Task requirements.
Extract the full set of records that follows, word for word.

Top of Extracted records

Computed values

Task: estimate the r2SCAN+rVV10 result for CsLaTe4 [P4/nbm].
Answer: mean atomic volume 39.3 A^3/atom

Task: estimate the r2SCAN+rVV10 result for TiYLaLiO₅Cl [P4/nmm].
Answer: magnetic moment per atom 0.00 μB/atom

Task: estimate the r2SCAN+rVV10 result for Rh₂BiO₃F₃ [P31m].
Answer: theoretical min. direct gap 1.70 eV

Task: estimate the r2SCAN+rVV10 result for VAl₅Hg₂Rb₈Te₁₆ [P4̄2m].
Answer: incompressibility 22 GPa

Task: estimate the r2SCAN+rVV10 result for the (213̄4) facet of In₇AsP₆ [R3].
Answer: γ_surf 0.83 J/m²

Q: What does r²SCAN give for MoNb₃TmS₈ [Cmcm] (remark: 4f moments left out)?
A: The magnetic moment per atom is 0.00 μB/atom.

Task: estimate the r²SCAN result for B2O3 [Pbcn].
Answer: crystal density 3.09 g/cm3, energy relative to competing phases 23 meV atom⁻¹ and crystal binding energy relative to isolated atoms 6.70 eV/atom
Measurements on B2O3 (amorphous) find a density of 1.84 g/cm³ (293 K). Measurements on B2O3 (phase not stated) find a cohesive energy of 6.467 eV per atom (heats of formation).

Q: What does r²SCAN give for a neutral vacancy on the O sublattice (V(O)) in PaCsTeO₆ [Imma]?
A: The net moment change per monovacancy (ΔM_vac) is 0.00 μ_B.

Q: What does r²SCAN give for the (0001) facet of Ni₃Sc [R3̄m]?
A: The vacuum work function is 3.30 eV.

Q: What does r2SCAN+rVV10 give for In6Al6SbAs11 [P1]?
A: The mean atomic volume is 25.7 A^3/atom.

Task: estimate the r²SCAN result for the (112̄0) facet of Zn₃CuBa₄Si₁₉ [R3c].
Answer: γ_surf 0.93 J/m²

Q: What does r²SCAN give for RhNi₂Y₃Sb₃ [Pnma]?
A: The heat of formation is -0.98 eV/atom.

Task: estimate the r²SCAN result for InIrNi₆ [Fm3̄m].
Answer: magnetic moment per atom 0.43 μB/atom

Q: What does GGA-PBEsol give for ThSiS₄ [I4̄2d]?
A: The crystal density is 4.64 g/cm3 and the energy relative to competing phases is 48 meV atom⁻¹.

Q: What does r2SCAN+rVV10 give for BiAs₃O₆ [P2₁2₁2]?
A: The crystal density is 5.58 g/cm3, the energy relative to competing phases is 80 meV atom⁻¹ and the crystal binding energy relative to isolated atoms is 4.15 eV/atom.

Q: What does r²SCAN give for Nb₄SiSeS₃ [I4/mcm]?
A: The magnetic moment per atom is 0.00 μB/atom.

Q: What does r2SCAN+rVV10 give for PtRb₂P₂ [Cmcm]?
A: The incompressibility is 26 GPa.

Task: estimate the r2SCAN+rVV10 result for Ba3AlN3 [P21/c].
Answer: heat of formation -0.97 eV/atom

Q: What does r2SCAN0 give for Al₇PtF₂₄ [P1̄]?
A: The crystal density is 3.80 g/cm3 and the energy relative to competing phases is 41 meV atom⁻¹.

Task: estimate the r²SCAN result for Ti₃Ac₂O₉ [P3̄m1].
Answer: mean atomic volume 12.9 A^3/atom

Task: estimate the r2SCAN+rVV10 result for Sr₄GeTe₂ [Cc].
Answer: magnetic moment per atom 0.00 μB/atom

Task: estimate the r²SCAN result for sodium tetrafluoroborate [I4̄].
Answer: magnetic moment per atom 0.00 μB/atom

Task: estimate the r²SCAN result for the (111) surface of LaIn3 [Pm-3m].
Answer: vacuum work function 3.62 eV

Task: estimate the r2SCAN+U result for Mo₁₂Al₁₂O₃₅N [Cm].
Answer: incompressibility 136 GPa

Bottom of Extracted records

Response below.
Computed values

Task: estimate the r2SCAN+rVV10 result for CsLaTe4 [P4/nbm].
Answer: mean atomic volume 39.3 A^3/atom

Task: estimate the r2SCAN+rVV10 result for TiYLaLiO₅Cl [P4/nmm].
Answer: magnetic moment per atom 0.00 μB/atom

Task: estimate the r2SCAN+rVV10 result for Rh₂BiO₃F₃ [P31m].
Answer: theoretical min. direct gap 1.70 eV

Task: estimate the r2SCAN+rVV10 result for VAl₅Hg₂Rb₈Te₁₆ [P4̄2m].
Answer: incompressibility 22 GPa

Task: estimate the r2SCAN+rVV10 result for the (213̄4) facet of In₇AsP₆ [R3].
Answer: γ_surf 0.83 J/m²

Q: What does r²SCAN give for MoNb₃TmS₈ [Cmcm] (remark: 4f moments left out)?
A: The magnetic moment per atom is 0.00 μB/atom.

Task: estimate the r²SCAN result for B2O3 [Pbcn].
Answer: crystal density 3.09 g/cm3, energy relative to competing phases 23 meV atom⁻¹ and crystal binding energy relative to isolated atoms 6.70 eV/atom
Measurements on B2O3 (amorphous) find a density of 1.84 g/cm³ (293 K). Measurements on B2O3 (phase not stated) find a cohesive energy of 6.467 eV per atom (heats of formation).

Q: What does r²SCAN give for a neutral vacancy on the O sublattice (V(O)) in PaCsTeO₆ [Imma]?
A: The net moment change per monovacancy (ΔM_vac) is 0.00 μ_B.

Q: What does r²SCAN give for the (0001) facet of Ni₃Sc [R3̄m]?
A: The vacuum work function is 3.30 eV.

Q: What does r2SCAN+rVV10 give for In6Al6SbAs11 [P1]?
A: The mean atomic volume is 25.7 A^3/atom.

Task: estimate the r²SCAN result for the (112̄0) facet of Zn₃CuBa₄Si₁₉ [R3c].
Answer: γ_surf 0.93 J/m²

Q: What does r²SCAN give for RhNi₂Y₃Sb₃ [Pnma]?
A: The heat of formation is -0.98 eV/atom.

Task: estimate the r²SCAN result for InIrNi₆ [Fm3̄m].
Answer: magnetic moment per atom 0.43 μB/atom

Q: What does GGA-PBEsol give for ThSiS₄ [I4̄2d]?
A: The crystal density is 4.64 g/cm3 and the energy relative to competing phases is 48 meV atom⁻¹.

Q: What does r2SCAN+rVV10 give for BiAs₃O₆ [P2₁2₁2]?
A: The crystal density is 5.58 g/cm3, the energy relative to competing phases is 80 meV atom⁻¹ and the crystal binding energy relative to isolated atoms is 4.15 eV/atom.

Q: What does r²SCAN give for Nb₄SiSeS₃ [I4/mcm]?
A: The magnetic moment per atom is 0.00 μB/atom.

Q: What does r2SCAN+rVV10 give for PtRb₂P₂ [Cmcm]?
A: The incompressibility is 26 GPa.

Task: estimate the r2SCAN+rVV10 result for Ba3AlN3 [P21/c].
Answer: heat of formation -0.97 eV/atom

Q: What does r2SCAN0 give for Al₇PtF₂₄ [P1̄]?
A: The crystal density is 3.80 g/cm3 and the energy relative to competing phases is 41 meV atom⁻¹.

Task: estimate the r²SCAN result for Ti₃Ac₂O₉ [P3̄m1].
Answer: mean atomic volume 12.9 A^3/atom

Task: estimate the r2SCAN+rVV10 result for Sr₄GeTe₂ [Cc].
Answer: magnetic moment per atom 0.00 μB/atom

Task: estimate the r²SCAN result for sodium tetrafluoroborate [I4̄].
Answer: magnetic moment per atom 0.00 μB/atom

Task: estimate the r²SCAN result for the (111) surface of LaIn3 [Pm-3m].
Answer: vacuum work function 3.62 eV

Task: estimate the r2SCAN+U result for Mo₁₂Al₁₂O₃₅N [Cm].
Answer: incompressibility 136 GPa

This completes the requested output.